**Task objective:** Only lines containing the string "predicted" belong in the answer; copy all of them from the entries.

**Extracted data entries:**
::::

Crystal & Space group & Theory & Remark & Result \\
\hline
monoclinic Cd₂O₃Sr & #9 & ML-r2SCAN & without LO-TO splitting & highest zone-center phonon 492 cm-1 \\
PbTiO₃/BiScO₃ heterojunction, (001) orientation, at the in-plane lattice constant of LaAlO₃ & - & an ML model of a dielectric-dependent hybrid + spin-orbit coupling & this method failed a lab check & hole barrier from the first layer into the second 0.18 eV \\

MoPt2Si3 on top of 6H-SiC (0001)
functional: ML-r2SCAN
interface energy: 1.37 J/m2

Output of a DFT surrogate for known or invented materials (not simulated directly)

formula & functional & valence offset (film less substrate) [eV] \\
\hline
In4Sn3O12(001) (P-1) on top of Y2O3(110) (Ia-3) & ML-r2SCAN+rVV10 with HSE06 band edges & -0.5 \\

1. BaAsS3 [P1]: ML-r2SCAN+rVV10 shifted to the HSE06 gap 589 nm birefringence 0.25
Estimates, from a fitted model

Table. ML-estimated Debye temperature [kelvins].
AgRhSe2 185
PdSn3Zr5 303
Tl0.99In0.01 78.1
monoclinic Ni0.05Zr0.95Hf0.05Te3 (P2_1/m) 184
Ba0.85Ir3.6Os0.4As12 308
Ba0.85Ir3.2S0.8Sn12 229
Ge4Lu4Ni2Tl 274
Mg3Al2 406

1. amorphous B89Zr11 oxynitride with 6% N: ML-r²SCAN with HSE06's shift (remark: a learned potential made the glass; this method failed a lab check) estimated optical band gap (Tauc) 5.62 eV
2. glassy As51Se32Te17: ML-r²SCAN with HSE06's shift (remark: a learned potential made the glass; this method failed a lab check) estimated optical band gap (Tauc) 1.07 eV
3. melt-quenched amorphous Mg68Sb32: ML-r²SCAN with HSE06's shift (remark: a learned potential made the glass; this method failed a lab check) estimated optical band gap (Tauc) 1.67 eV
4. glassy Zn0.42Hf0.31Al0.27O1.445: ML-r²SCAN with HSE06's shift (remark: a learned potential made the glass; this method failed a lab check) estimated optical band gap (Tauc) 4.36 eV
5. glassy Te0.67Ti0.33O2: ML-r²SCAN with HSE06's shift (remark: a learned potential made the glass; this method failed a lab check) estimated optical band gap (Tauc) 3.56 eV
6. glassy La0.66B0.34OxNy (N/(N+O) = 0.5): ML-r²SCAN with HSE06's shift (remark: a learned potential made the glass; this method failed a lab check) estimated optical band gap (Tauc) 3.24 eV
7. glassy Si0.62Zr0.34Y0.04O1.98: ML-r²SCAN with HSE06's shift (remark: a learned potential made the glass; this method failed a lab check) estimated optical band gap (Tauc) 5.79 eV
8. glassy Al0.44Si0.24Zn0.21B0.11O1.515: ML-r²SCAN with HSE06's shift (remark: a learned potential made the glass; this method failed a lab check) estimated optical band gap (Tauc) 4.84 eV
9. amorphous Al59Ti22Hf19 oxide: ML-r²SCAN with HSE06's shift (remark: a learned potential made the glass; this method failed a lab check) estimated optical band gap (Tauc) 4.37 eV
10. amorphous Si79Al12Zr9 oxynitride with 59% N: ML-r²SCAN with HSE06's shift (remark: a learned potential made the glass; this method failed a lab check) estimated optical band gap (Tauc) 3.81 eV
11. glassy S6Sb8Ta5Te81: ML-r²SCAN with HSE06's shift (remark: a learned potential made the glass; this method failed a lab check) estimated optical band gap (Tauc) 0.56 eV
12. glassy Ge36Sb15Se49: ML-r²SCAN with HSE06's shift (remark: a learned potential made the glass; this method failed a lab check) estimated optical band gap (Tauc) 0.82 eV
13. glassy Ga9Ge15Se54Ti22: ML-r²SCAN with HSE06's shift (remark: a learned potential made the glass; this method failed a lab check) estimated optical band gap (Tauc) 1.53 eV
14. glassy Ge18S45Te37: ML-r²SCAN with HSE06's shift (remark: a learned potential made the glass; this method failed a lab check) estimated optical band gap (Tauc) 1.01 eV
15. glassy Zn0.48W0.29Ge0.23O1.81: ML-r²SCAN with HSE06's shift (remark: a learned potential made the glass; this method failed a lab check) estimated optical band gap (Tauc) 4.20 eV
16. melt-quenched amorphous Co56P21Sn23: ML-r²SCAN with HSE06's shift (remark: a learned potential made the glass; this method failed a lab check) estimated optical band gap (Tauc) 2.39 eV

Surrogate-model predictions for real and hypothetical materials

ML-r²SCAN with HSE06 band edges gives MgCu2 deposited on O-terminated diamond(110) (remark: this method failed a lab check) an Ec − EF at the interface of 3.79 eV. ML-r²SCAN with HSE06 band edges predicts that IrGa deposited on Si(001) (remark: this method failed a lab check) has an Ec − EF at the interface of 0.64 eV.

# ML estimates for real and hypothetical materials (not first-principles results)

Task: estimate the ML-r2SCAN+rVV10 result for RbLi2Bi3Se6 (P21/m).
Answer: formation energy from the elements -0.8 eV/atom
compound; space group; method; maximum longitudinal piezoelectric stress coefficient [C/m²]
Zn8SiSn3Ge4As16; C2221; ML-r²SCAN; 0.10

::::

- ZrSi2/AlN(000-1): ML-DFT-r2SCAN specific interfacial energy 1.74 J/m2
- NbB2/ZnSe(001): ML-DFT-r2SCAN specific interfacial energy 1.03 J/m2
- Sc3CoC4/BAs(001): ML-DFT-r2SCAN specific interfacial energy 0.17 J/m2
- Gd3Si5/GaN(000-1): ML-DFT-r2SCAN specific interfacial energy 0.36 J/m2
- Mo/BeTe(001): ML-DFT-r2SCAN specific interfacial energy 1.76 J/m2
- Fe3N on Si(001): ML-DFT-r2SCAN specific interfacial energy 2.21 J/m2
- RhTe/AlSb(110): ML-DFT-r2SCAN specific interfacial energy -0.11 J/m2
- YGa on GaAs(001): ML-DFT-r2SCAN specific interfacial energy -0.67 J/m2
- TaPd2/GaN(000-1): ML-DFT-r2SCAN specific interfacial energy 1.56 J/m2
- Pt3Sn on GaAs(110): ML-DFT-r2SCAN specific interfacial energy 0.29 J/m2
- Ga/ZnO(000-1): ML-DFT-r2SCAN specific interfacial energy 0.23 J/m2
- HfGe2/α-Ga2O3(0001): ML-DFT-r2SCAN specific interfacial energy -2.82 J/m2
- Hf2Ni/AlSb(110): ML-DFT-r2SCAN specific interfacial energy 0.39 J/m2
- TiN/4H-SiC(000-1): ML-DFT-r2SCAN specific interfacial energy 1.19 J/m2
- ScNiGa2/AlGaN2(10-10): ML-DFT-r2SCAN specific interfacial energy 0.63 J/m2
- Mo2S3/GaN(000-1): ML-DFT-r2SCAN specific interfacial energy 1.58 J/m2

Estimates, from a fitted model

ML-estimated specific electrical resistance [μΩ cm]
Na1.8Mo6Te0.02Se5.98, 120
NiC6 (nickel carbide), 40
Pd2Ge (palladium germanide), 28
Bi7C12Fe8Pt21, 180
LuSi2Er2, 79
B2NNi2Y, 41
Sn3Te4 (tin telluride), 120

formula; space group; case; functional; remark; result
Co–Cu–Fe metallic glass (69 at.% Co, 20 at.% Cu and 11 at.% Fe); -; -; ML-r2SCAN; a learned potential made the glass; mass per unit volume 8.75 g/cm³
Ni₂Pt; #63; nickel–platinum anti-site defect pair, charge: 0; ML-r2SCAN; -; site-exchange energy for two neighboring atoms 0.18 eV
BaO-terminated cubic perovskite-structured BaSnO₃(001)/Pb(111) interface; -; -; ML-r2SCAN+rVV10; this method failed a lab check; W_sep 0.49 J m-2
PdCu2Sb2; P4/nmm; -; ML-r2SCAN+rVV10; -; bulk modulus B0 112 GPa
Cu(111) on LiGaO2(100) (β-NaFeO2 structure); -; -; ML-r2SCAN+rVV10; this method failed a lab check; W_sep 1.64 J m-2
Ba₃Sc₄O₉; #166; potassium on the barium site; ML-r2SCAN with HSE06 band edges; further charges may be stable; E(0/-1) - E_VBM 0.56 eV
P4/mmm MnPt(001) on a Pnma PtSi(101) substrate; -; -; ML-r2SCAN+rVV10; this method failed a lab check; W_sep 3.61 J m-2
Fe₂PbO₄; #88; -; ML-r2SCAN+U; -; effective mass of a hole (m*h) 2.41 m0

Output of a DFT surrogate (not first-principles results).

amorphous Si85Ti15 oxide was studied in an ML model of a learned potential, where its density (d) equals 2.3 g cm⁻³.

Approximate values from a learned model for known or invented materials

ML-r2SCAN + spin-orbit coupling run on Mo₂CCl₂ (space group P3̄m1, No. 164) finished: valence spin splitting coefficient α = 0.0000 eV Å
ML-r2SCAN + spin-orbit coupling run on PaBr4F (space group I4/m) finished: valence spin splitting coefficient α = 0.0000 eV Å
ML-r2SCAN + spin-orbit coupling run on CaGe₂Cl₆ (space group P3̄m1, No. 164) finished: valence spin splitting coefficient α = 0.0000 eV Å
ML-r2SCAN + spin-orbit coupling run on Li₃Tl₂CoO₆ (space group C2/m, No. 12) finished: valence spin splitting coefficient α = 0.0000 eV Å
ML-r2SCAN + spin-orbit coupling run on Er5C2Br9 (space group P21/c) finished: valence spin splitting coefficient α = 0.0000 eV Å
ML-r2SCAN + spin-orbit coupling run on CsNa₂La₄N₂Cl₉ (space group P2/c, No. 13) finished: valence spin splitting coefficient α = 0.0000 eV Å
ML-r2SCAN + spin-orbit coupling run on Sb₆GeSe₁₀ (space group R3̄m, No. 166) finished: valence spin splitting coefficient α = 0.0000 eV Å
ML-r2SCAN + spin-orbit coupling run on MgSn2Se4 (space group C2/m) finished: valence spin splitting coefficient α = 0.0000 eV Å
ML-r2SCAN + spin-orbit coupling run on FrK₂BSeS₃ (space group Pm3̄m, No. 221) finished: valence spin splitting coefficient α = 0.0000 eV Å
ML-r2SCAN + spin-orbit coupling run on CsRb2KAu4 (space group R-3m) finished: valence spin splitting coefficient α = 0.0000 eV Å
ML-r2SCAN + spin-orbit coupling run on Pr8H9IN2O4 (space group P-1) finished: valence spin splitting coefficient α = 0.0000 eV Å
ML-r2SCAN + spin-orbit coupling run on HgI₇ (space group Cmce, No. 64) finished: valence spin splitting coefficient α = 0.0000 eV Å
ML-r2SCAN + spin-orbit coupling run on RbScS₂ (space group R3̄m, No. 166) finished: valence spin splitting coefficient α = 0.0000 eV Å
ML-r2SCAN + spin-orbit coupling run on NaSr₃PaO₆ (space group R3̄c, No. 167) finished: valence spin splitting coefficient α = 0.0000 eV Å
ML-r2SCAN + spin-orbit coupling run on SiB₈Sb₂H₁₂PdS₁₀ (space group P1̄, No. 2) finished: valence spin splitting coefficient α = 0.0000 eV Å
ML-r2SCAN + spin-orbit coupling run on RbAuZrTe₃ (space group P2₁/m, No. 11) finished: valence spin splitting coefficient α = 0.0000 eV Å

::::

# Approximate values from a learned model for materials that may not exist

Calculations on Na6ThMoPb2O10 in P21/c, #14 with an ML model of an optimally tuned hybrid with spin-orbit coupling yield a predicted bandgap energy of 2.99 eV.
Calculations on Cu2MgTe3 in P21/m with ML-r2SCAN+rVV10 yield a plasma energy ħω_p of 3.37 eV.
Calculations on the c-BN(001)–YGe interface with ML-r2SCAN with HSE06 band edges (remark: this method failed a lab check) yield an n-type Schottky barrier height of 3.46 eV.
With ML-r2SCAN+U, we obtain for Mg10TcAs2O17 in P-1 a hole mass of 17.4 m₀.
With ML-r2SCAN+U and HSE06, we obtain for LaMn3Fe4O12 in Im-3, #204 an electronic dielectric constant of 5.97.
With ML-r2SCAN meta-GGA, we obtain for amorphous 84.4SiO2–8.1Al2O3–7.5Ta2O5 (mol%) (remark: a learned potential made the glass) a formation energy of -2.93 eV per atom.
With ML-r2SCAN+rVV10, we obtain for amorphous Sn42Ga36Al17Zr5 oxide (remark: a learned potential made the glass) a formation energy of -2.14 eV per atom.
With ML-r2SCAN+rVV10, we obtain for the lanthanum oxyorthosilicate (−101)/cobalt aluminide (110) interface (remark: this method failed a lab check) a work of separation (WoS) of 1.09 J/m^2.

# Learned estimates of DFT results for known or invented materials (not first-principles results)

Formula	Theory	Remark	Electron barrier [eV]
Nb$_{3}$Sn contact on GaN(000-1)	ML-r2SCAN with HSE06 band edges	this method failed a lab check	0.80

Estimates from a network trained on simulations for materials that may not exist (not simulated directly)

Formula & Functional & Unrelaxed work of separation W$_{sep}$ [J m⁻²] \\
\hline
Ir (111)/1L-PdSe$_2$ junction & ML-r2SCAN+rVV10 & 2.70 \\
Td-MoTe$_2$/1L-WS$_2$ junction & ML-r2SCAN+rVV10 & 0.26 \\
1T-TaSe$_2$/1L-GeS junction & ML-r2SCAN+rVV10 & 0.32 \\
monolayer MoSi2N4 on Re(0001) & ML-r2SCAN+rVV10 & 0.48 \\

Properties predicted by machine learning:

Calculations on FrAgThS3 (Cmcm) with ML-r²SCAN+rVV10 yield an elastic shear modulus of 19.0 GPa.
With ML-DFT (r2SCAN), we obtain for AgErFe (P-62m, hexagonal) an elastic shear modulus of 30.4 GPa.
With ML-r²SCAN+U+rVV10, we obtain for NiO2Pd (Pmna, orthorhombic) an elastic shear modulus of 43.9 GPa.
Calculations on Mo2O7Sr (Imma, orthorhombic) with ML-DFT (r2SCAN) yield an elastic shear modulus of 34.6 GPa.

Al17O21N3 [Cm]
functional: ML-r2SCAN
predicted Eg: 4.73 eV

::::

**Your response:**
Calculations on Na6ThMoPb2O10 in P21/c, #14 with an ML model of an optimally tuned hybrid with spin-orbit coupling yield a predicted bandgap energy of 2.99 eV.
Properties predicted by machine learning:
predicted Eg: 4.73 eV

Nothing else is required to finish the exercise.